Select, from the data, each line where "explicit" occurs.

SUPPLIED MATERIAL >>
◇ ◇ ◇ ◇ ◇

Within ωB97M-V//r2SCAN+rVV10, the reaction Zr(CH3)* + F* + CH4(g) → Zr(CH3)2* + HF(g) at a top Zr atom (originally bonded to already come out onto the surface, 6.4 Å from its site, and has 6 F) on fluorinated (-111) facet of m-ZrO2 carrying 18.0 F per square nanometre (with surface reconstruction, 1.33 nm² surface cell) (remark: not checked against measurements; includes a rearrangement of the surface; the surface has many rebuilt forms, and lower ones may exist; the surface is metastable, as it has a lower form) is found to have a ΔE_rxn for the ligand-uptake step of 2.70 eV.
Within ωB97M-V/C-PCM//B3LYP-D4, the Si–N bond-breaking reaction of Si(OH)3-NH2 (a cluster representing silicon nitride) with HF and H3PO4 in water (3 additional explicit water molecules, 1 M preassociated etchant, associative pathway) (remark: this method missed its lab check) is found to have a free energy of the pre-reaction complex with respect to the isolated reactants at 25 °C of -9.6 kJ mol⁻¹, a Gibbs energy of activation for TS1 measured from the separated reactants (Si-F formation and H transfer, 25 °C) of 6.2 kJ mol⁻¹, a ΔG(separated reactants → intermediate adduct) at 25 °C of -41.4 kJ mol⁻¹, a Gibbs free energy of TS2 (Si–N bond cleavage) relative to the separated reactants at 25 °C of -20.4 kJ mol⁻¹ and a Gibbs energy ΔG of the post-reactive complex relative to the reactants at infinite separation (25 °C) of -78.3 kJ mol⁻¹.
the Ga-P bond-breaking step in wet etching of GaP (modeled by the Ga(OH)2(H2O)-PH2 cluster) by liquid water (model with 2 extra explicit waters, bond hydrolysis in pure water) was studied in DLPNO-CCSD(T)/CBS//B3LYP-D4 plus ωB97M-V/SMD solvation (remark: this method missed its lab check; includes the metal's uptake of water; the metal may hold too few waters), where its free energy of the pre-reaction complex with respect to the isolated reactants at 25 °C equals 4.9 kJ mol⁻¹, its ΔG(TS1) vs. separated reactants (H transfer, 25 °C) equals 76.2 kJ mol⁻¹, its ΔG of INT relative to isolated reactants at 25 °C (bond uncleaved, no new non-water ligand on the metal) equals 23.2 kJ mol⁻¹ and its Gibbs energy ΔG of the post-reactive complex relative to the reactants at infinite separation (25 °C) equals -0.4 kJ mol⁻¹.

◇ ◇ ◇ ◇ ◇

ANSWER FOR THE TASK >>
Within ωB97M-V/C-PCM//B3LYP-D4, the Si–N bond-breaking reaction of Si(OH)3-NH2 (a cluster representing silicon nitride) with HF and H3PO4 in water (3 additional explicit water molecules, 1 M preassociated etchant, associative pathway) (remark: this method missed its lab check) is found to have a free energy of the pre-reaction complex with respect to the isolated reactants at 25 °C of -9.6 kJ mol⁻¹, a Gibbs energy of activation for TS1 measured from the separated reactants (Si-F formation and H transfer, 25 °C) of 6.2 kJ mol⁻¹, a ΔG(separated reactants → intermediate adduct) at 25 °C of -41.4 kJ mol⁻¹, a Gibbs free energy of TS2 (Si–N bond cleavage) relative to the separated reactants at 25 °C of -20.4 kJ mol⁻¹ and a Gibbs energy ΔG of the post-reactive complex relative to the reactants at infinite separation (25 °C) of -78.3 kJ mol⁻¹.
the Ga-P bond-breaking step in wet etching of GaP (modeled by the Ga(OH)2(H2O)-PH2 cluster) by liquid water (model with 2 extra explicit waters, bond hydrolysis in pure water) was studied in DLPNO-CCSD(T)/CBS//B3LYP-D4 plus ωB97M-V/SMD solvation (remark: this method missed its lab check; includes the metal's uptake of water; the metal may hold too few waters), where its free energy of the pre-reaction complex with respect to the isolated reactants at 25 °C equals 4.9 kJ mol⁻¹, its ΔG(TS1) vs. separated reactants (H transfer, 25 °C) equals 76.2 kJ mol⁻¹, its ΔG of INT relative to isolated reactants at 25 °C (bond uncleaved, no new non-water ligand on the metal) equals 23.2 kJ mol⁻¹ and its Gibbs energy ΔG of the post-reactive complex relative to the reactants at infinite separation (25 °C) equals -0.4 kJ mol⁻¹.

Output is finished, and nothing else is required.